◆ Work to complete ◆
From the very first line down to the line containing "Nb2CBi (P-3m1), relaxed", write out the material exactly as it appears, and no more.

◆ Data for the task ◆
========
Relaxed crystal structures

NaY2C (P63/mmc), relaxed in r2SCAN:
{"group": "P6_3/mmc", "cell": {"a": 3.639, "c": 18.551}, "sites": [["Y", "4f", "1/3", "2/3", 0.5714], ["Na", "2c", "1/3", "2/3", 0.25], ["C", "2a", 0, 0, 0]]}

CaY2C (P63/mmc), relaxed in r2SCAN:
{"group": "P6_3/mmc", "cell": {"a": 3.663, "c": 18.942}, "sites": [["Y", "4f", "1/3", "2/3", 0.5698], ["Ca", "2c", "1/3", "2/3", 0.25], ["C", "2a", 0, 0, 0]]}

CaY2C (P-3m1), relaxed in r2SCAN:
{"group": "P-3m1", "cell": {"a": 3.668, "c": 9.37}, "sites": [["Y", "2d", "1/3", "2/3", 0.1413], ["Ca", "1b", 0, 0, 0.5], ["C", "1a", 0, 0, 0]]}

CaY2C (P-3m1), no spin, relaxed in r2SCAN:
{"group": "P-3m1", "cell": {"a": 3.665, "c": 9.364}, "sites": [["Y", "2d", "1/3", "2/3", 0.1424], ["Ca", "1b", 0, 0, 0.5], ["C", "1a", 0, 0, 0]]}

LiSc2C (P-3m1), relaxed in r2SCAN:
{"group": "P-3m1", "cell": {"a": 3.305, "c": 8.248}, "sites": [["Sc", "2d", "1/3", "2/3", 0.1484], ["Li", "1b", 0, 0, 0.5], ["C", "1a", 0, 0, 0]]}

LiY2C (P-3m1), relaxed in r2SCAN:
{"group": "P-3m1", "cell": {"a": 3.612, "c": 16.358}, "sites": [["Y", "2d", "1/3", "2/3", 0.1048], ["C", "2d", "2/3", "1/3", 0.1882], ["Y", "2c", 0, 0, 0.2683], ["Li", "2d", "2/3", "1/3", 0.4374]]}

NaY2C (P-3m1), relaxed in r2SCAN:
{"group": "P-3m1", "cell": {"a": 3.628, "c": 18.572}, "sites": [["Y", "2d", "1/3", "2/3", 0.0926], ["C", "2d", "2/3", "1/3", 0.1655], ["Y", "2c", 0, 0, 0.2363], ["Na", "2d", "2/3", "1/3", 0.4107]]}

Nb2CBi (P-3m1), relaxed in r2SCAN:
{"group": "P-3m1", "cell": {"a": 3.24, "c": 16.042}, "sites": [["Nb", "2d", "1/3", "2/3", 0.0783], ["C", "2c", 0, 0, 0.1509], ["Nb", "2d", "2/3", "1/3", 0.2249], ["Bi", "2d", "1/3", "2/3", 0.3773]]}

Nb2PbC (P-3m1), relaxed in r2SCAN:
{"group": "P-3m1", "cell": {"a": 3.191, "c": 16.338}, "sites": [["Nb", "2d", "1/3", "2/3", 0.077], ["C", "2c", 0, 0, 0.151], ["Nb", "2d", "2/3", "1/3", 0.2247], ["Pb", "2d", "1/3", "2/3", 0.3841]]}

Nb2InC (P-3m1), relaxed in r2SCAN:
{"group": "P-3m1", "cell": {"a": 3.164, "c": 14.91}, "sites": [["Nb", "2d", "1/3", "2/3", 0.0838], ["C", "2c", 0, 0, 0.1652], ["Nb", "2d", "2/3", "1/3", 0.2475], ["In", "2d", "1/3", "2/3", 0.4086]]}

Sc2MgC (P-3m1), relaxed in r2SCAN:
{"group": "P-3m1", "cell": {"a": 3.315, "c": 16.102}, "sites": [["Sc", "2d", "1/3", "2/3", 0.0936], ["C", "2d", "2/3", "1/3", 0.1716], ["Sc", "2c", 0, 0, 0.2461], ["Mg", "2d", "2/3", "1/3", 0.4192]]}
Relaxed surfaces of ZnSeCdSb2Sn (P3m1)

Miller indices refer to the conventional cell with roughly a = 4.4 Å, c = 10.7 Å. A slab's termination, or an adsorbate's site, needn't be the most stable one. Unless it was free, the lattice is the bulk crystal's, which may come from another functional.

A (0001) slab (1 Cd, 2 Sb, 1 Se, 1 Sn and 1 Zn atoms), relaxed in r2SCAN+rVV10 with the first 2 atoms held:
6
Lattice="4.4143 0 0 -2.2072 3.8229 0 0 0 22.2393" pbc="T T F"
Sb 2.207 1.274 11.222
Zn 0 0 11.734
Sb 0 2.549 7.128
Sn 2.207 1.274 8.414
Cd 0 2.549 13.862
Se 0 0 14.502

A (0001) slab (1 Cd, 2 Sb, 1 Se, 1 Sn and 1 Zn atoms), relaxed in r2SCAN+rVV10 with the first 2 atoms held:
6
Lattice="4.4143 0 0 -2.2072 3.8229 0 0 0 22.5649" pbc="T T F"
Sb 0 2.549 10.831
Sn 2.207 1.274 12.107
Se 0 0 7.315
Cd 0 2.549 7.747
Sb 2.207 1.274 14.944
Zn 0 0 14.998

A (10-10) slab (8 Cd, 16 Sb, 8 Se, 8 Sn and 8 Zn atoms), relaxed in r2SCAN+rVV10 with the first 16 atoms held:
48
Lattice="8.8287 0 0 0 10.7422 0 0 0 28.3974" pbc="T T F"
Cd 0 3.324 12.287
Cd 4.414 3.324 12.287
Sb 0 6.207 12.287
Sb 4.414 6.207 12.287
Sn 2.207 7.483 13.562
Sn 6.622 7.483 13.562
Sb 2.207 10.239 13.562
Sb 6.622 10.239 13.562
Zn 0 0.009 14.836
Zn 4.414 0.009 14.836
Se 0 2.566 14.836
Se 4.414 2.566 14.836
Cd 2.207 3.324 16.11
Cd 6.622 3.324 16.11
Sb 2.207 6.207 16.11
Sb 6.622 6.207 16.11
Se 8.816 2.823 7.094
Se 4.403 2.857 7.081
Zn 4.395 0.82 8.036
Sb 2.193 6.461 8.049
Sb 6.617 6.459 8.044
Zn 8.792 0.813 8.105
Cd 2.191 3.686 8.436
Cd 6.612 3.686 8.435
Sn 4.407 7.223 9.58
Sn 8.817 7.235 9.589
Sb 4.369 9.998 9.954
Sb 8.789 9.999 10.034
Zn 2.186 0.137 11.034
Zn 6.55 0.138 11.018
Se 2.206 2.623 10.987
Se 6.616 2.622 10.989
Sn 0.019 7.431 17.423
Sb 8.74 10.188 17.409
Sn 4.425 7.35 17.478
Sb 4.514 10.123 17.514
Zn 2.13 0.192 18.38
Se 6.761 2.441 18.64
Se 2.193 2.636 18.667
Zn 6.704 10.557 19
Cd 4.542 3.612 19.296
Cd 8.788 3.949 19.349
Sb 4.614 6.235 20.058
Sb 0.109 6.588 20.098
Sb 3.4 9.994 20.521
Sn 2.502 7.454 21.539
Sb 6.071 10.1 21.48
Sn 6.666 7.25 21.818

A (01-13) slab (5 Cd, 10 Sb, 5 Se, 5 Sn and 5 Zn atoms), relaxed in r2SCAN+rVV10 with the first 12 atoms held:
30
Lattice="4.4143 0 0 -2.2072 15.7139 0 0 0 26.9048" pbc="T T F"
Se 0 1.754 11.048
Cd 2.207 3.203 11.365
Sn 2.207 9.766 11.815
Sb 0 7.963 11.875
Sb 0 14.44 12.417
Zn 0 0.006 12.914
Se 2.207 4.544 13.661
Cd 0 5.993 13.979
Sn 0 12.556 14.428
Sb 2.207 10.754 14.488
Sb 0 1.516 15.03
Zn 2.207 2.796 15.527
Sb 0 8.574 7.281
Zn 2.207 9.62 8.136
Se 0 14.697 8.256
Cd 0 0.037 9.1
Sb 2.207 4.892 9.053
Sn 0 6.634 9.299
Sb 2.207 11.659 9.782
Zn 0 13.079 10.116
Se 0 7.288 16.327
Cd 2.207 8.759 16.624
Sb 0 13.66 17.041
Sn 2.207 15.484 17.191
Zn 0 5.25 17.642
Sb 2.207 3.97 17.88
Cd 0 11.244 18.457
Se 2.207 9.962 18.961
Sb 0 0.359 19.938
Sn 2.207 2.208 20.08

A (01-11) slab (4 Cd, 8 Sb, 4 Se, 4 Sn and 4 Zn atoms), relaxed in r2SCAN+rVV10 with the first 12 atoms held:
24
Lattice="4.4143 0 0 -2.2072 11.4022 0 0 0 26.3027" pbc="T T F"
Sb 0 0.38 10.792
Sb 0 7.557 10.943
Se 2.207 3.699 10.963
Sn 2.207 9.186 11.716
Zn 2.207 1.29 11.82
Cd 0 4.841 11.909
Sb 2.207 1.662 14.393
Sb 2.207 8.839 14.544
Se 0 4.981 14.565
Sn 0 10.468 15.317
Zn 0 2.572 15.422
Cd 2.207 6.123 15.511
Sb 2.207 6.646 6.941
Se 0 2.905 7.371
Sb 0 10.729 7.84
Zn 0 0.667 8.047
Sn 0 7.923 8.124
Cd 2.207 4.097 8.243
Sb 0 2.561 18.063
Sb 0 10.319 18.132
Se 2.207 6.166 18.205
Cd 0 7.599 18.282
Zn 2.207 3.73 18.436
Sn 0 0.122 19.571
========
◆ Exercise solution ◆
Relaxed crystal structures

NaY2C (P63/mmc), relaxed in r2SCAN:
{"group": "P6_3/mmc", "cell": {"a": 3.639, "c": 18.551}, "sites": [["Y", "4f", "1/3", "2/3", 0.5714], ["Na", "2c", "1/3", "2/3", 0.25], ["C", "2a", 0, 0, 0]]}

CaY2C (P63/mmc), relaxed in r2SCAN:
{"group": "P6_3/mmc", "cell": {"a": 3.663, "c": 18.942}, "sites": [["Y", "4f", "1/3", "2/3", 0.5698], ["Ca", "2c", "1/3", "2/3", 0.25], ["C", "2a", 0, 0, 0]]}

CaY2C (P-3m1), relaxed in r2SCAN:
{"group": "P-3m1", "cell": {"a": 3.668, "c": 9.37}, "sites": [["Y", "2d", "1/3", "2/3", 0.1413], ["Ca", "1b", 0, 0, 0.5], ["C", "1a", 0, 0, 0]]}

CaY2C (P-3m1), no spin, relaxed in r2SCAN:
{"group": "P-3m1", "cell": {"a": 3.665, "c": 9.364}, "sites": [["Y", "2d", "1/3", "2/3", 0.1424], ["Ca", "1b", 0, 0, 0.5], ["C", "1a", 0, 0, 0]]}

LiSc2C (P-3m1), relaxed in r2SCAN:
{"group": "P-3m1", "cell": {"a": 3.305, "c": 8.248}, "sites": [["Sc", "2d", "1/3", "2/3", 0.1484], ["Li", "1b", 0, 0, 0.5], ["C", "1a", 0, 0, 0]]}

LiY2C (P-3m1), relaxed in r2SCAN:
{"group": "P-3m1", "cell": {"a": 3.612, "c": 16.358}, "sites": [["Y", "2d", "1/3", "2/3", 0.1048], ["C", "2d", "2/3", "1/3", 0.1882], ["Y", "2c", 0, 0, 0.2683], ["Li", "2d", "2/3", "1/3", 0.4374]]}

NaY2C (P-3m1), relaxed in r2SCAN:
{"group": "P-3m1", "cell": {"a": 3.628, "c": 18.572}, "sites": [["Y", "2d", "1/3", "2/3", 0.0926], ["C", "2d", "2/3", "1/3", 0.1655], ["Y", "2c", 0, 0, 0.2363], ["Na", "2d", "2/3", "1/3", 0.4107]]}

Nb2CBi (P-3m1), relaxed in r2SCAN:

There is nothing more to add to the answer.